Only the lines below starting at the one that contains "N 6.084 4.552 32.985" and ending at the one that contains "Mo 4.072 3.68 35.763" are to be reproduced, exactly and with both ends kept.

* * *

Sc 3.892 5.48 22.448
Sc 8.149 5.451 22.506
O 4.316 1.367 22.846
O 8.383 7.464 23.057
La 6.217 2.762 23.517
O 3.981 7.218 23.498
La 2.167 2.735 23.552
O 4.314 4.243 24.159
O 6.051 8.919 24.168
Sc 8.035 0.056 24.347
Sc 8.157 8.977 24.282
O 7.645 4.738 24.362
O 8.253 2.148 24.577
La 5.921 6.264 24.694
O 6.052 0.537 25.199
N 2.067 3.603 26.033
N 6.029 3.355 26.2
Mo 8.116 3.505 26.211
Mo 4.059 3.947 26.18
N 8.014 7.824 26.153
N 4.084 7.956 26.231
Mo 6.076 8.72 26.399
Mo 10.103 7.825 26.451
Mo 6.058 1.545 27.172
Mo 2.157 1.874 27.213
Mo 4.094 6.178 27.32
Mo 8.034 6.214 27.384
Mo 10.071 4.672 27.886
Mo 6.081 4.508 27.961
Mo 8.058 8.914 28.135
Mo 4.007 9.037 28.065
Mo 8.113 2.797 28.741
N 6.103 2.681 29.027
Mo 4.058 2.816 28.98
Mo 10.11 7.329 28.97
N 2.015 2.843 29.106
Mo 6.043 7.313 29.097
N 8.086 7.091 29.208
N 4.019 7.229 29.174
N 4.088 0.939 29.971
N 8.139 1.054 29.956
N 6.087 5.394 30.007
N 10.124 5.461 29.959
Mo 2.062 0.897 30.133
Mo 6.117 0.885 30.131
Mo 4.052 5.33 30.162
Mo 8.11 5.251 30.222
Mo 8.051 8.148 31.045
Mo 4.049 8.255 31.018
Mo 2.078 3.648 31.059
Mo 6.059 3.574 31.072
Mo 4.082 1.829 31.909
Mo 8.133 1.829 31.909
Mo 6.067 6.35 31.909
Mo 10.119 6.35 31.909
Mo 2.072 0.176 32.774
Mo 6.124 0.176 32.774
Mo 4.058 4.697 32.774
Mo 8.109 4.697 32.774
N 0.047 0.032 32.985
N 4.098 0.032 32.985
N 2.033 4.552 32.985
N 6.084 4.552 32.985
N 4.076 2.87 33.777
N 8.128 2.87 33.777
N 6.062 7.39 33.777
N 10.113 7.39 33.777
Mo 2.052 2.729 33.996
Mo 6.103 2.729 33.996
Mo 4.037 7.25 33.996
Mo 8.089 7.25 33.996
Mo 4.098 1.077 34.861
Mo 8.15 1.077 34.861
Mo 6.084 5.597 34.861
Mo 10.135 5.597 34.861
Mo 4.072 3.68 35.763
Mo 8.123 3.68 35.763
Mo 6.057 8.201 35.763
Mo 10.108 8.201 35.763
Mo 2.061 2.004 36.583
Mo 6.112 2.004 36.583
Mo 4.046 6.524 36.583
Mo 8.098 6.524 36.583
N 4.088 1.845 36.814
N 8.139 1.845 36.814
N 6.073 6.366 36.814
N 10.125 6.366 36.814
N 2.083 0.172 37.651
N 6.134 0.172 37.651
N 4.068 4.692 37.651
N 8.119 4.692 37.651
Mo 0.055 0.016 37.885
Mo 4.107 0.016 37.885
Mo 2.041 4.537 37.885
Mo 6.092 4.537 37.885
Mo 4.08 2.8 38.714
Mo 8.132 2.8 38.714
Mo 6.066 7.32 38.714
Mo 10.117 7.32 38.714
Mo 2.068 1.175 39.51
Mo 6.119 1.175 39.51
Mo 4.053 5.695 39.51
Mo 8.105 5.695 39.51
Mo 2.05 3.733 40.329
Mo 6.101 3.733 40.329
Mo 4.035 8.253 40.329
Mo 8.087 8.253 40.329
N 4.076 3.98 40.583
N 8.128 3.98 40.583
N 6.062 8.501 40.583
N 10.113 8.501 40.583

* * *

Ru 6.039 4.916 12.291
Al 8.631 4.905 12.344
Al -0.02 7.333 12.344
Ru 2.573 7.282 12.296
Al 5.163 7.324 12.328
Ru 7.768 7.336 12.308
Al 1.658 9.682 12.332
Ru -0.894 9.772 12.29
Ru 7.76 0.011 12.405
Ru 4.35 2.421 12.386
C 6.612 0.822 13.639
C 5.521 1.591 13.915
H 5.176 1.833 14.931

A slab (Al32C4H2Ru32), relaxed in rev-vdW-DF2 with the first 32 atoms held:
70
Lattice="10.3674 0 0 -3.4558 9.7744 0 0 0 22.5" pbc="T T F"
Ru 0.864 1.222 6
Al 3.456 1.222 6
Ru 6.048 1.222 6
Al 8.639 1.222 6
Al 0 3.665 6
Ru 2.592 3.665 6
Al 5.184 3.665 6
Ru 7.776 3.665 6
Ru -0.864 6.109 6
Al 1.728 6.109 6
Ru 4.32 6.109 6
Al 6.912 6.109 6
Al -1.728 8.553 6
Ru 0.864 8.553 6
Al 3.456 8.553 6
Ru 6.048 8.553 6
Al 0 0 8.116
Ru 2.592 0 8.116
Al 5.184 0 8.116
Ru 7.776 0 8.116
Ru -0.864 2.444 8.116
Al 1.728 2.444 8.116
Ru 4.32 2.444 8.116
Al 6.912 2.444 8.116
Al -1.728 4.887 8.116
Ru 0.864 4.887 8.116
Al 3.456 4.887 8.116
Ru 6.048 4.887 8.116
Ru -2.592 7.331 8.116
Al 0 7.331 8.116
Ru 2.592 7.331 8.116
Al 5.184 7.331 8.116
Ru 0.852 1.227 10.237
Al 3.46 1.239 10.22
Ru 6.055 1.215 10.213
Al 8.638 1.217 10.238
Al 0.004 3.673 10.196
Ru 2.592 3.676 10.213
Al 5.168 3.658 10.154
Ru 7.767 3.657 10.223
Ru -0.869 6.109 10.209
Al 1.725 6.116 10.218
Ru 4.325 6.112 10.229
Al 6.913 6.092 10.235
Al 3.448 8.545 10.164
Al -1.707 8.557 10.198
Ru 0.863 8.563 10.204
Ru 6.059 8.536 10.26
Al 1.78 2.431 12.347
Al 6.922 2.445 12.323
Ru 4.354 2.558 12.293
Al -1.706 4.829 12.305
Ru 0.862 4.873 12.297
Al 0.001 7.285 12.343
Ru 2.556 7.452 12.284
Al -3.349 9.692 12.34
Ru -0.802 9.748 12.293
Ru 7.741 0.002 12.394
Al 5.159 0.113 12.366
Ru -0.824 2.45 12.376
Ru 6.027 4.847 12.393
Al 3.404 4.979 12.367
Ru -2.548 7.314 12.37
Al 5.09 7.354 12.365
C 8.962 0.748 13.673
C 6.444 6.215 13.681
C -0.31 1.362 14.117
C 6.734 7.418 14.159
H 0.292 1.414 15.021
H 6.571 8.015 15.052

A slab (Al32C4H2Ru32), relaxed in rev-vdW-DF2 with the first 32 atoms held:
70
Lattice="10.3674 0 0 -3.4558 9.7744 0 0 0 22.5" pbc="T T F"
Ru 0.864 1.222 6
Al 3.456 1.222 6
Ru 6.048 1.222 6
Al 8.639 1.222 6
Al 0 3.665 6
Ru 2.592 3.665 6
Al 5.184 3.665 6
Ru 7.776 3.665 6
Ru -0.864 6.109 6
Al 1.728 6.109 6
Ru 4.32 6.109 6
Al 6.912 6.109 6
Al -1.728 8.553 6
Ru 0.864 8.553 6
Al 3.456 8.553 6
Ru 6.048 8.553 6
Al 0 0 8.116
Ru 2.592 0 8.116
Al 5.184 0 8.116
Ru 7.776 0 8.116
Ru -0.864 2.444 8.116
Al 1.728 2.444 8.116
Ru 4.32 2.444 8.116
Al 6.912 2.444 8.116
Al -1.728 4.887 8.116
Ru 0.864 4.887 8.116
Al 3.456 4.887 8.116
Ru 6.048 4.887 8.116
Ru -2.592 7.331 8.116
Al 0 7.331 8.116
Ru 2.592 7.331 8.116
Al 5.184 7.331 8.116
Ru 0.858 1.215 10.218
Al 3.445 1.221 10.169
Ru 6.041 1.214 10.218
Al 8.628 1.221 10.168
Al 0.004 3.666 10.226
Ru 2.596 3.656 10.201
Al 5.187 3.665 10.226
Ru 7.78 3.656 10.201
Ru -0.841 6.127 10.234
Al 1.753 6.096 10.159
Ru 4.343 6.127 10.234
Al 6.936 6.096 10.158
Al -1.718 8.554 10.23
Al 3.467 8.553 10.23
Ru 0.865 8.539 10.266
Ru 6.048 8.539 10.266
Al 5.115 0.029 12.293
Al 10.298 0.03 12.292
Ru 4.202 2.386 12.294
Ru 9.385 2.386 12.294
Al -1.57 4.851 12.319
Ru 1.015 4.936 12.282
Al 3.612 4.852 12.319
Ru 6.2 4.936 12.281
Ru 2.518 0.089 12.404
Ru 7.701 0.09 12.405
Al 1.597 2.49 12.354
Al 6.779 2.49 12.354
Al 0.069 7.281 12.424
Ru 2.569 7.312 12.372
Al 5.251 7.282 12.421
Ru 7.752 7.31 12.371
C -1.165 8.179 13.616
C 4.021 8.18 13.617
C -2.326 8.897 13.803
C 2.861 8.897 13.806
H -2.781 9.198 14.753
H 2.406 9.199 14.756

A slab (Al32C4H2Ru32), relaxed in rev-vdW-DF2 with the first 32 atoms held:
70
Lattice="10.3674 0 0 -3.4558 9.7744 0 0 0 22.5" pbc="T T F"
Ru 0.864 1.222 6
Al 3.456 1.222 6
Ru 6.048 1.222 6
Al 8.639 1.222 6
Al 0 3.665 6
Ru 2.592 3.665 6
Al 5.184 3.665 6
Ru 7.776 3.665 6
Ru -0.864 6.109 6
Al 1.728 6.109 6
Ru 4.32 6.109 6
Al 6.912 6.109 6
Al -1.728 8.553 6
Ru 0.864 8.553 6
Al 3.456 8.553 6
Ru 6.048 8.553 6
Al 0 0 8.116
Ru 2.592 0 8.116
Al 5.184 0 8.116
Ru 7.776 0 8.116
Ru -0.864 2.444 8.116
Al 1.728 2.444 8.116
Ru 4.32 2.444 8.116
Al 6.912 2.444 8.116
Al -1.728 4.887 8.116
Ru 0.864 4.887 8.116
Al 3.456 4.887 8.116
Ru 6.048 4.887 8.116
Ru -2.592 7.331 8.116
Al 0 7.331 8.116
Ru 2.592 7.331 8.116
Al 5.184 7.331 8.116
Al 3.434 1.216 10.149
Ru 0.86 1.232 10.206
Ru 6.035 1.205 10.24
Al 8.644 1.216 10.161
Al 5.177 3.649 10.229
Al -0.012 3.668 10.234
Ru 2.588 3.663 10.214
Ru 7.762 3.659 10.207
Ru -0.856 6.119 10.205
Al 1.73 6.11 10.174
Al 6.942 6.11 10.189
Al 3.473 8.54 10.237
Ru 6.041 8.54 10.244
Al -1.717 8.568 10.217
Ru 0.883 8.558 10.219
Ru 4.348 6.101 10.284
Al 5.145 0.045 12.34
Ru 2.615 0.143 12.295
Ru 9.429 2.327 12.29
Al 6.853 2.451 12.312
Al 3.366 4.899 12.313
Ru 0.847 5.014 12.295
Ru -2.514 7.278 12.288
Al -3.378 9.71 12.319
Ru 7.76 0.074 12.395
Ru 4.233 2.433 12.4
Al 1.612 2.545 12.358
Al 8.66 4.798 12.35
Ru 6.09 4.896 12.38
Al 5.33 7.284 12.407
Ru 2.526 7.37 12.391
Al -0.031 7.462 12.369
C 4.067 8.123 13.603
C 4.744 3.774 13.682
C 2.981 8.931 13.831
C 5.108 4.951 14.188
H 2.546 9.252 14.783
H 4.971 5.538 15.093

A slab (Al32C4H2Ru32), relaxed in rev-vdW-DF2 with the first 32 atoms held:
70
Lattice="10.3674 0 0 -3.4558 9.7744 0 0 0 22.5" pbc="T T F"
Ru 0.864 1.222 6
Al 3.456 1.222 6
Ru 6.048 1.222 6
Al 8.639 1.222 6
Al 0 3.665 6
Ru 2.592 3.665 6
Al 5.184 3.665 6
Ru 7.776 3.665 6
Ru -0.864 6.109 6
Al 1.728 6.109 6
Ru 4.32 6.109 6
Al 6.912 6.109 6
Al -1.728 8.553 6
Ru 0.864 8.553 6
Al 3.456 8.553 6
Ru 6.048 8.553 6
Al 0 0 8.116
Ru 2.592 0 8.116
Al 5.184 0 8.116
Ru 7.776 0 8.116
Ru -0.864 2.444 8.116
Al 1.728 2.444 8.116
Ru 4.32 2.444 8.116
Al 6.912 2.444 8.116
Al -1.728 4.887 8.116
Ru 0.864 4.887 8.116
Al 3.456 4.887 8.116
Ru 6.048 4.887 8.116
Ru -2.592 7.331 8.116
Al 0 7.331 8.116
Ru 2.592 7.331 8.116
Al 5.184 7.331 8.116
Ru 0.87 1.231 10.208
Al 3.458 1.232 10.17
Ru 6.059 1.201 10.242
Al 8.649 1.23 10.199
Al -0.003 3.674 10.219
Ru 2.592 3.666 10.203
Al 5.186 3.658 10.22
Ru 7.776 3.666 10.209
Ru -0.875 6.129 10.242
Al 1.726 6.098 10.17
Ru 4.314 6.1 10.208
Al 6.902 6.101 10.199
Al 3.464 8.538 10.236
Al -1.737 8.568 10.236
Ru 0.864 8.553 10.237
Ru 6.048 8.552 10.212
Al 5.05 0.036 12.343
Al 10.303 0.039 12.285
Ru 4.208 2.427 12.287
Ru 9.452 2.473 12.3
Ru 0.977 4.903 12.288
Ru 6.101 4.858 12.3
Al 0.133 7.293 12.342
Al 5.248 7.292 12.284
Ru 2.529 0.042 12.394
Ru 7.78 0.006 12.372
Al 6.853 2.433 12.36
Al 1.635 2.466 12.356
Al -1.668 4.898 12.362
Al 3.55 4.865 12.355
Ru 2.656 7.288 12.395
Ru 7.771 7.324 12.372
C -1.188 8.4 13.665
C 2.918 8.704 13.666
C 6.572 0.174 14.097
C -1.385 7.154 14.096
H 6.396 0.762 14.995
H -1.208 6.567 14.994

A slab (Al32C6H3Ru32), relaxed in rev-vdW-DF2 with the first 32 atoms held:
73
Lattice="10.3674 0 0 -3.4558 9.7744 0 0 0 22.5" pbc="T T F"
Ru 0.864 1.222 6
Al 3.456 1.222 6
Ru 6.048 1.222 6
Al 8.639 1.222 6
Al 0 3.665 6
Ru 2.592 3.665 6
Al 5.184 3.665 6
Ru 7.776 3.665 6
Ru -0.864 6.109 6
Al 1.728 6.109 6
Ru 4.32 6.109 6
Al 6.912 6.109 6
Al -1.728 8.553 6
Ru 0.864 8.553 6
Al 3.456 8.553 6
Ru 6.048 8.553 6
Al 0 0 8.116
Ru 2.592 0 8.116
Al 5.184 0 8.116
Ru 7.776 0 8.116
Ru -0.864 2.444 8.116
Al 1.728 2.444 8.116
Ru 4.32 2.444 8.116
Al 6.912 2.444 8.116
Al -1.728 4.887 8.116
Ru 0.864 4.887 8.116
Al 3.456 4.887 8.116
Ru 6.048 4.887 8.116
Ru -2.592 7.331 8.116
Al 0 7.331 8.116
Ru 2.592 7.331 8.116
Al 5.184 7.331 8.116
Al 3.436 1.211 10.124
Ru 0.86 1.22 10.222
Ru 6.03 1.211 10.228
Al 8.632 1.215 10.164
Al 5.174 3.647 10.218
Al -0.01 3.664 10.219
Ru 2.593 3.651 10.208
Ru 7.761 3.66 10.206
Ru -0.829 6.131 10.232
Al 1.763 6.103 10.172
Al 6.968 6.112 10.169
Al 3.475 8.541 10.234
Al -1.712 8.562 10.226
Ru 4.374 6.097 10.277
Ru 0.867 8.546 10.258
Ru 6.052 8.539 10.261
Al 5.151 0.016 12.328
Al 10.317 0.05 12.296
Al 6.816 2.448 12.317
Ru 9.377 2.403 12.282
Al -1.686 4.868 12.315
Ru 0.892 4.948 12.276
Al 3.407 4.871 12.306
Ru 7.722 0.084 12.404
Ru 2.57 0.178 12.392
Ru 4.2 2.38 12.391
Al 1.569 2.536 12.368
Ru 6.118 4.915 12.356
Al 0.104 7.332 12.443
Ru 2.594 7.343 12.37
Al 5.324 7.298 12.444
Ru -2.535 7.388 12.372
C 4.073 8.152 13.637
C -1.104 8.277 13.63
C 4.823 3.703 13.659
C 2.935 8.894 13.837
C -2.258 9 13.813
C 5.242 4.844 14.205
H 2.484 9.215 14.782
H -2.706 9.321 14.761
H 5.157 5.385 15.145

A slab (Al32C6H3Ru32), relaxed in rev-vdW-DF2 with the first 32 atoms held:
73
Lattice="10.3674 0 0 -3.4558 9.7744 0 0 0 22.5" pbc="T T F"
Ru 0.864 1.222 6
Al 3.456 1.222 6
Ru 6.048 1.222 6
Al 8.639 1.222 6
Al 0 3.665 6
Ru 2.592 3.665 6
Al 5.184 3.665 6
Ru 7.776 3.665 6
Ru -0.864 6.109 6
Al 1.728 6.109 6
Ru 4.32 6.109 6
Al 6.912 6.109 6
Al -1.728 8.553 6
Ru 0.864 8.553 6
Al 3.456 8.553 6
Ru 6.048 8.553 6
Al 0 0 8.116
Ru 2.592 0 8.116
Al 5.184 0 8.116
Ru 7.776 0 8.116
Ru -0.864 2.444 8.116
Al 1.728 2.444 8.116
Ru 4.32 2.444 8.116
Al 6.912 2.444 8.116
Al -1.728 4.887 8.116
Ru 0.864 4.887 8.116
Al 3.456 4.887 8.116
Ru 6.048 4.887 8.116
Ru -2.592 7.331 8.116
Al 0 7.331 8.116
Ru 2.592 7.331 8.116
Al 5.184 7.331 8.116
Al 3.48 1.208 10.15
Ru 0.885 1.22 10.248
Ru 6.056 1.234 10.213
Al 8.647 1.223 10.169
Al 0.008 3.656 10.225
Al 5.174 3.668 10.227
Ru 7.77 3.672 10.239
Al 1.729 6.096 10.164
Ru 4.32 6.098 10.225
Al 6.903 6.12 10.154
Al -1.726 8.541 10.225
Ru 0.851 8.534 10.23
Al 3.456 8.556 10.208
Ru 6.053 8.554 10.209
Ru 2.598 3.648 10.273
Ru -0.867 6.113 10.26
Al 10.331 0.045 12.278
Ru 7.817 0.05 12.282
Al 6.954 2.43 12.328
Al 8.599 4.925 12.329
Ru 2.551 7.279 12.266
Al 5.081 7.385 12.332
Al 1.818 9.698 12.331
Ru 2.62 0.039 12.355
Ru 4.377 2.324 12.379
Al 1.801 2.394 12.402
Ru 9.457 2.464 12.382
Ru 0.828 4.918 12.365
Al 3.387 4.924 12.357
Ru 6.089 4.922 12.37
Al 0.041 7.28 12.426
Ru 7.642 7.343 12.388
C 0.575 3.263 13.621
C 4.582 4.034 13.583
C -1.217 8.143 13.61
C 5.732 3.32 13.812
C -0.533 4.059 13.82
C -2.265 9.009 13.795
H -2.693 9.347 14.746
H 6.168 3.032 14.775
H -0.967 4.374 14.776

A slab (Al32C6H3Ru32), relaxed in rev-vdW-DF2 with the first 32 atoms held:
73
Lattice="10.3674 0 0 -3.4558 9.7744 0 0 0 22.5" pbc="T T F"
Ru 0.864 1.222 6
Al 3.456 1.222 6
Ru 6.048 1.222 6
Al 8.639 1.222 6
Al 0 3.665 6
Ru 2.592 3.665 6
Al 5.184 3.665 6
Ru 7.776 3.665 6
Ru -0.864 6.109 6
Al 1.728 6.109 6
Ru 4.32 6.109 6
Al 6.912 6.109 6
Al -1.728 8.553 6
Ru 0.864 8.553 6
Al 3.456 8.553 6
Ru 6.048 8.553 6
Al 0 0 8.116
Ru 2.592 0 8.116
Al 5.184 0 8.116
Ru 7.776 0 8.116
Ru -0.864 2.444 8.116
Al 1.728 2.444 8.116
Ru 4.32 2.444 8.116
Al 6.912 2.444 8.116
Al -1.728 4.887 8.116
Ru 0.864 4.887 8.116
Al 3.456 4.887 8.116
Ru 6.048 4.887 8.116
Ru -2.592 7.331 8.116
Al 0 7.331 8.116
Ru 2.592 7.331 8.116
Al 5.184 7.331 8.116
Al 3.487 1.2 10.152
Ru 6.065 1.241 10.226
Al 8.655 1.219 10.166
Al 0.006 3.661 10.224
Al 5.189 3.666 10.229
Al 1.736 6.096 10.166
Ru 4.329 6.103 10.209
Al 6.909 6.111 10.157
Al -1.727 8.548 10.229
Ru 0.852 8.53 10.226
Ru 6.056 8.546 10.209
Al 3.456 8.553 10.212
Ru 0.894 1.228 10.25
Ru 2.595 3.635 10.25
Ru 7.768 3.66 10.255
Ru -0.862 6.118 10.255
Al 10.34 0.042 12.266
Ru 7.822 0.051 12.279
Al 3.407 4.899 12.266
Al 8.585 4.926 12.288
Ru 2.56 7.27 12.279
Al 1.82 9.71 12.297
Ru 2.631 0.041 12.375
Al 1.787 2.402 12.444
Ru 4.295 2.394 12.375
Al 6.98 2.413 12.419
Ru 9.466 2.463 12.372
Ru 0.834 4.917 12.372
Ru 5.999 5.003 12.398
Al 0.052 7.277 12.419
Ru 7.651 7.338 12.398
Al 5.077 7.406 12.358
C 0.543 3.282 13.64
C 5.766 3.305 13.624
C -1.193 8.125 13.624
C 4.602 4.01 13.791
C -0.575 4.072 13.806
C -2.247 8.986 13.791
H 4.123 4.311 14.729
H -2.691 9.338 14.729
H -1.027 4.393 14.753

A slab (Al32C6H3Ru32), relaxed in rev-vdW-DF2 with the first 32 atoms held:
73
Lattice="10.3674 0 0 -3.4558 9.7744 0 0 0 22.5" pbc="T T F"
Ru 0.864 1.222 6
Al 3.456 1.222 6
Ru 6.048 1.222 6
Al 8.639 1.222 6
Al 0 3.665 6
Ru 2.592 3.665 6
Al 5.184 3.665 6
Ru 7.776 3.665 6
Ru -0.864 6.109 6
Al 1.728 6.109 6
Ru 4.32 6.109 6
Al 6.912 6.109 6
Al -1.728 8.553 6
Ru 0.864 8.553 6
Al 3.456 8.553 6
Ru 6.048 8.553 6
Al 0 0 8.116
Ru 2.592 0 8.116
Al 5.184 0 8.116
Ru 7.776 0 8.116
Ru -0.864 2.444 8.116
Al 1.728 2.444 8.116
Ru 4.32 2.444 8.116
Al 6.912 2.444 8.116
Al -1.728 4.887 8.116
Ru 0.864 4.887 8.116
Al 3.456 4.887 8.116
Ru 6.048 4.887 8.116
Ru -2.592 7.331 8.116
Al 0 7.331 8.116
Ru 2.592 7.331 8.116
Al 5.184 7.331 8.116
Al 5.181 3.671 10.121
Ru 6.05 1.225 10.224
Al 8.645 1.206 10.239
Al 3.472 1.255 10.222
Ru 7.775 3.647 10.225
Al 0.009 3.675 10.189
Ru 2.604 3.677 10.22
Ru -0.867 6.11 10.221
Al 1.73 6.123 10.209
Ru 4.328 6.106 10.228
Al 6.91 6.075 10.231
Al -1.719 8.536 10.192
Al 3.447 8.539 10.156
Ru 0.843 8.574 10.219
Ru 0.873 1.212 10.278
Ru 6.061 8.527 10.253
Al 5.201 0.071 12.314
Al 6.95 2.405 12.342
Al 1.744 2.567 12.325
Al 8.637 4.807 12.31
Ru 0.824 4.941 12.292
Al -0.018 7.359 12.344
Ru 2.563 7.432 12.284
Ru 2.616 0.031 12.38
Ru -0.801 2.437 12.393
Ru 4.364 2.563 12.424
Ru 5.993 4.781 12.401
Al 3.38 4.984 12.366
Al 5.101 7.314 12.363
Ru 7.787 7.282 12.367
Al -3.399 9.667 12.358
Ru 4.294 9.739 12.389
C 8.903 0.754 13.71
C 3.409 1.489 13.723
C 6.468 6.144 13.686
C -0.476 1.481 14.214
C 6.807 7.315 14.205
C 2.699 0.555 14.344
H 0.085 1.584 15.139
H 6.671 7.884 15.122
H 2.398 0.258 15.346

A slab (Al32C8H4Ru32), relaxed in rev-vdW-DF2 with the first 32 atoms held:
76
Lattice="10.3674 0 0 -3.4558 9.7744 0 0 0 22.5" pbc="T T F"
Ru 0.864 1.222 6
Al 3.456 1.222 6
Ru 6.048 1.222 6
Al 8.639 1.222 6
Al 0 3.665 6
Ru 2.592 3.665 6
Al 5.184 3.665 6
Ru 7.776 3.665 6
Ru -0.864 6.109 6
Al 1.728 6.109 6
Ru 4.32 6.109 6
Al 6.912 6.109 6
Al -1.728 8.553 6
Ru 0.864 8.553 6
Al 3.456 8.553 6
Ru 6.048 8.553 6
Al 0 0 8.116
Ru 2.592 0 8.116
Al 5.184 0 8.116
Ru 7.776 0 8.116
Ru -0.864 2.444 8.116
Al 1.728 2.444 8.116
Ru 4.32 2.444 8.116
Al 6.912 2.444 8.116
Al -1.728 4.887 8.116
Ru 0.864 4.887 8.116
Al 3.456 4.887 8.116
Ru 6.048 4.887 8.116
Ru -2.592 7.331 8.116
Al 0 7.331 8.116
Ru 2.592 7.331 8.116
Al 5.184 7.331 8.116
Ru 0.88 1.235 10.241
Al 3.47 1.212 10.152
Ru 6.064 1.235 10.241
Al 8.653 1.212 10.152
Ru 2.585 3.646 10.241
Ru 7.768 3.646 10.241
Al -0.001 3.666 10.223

* * *

=== Answer for this exercise ===
N 6.084 4.552 32.985
N 4.076 2.87 33.777
N 8.128 2.87 33.777
N 6.062 7.39 33.777
N 10.113 7.39 33.777
Mo 2.052 2.729 33.996
Mo 6.103 2.729 33.996
Mo 4.037 7.25 33.996
Mo 8.089 7.25 33.996
Mo 4.098 1.077 34.861
Mo 8.15 1.077 34.861
Mo 6.084 5.597 34.861
Mo 10.135 5.597 34.861
Mo 4.072 3.68 35.763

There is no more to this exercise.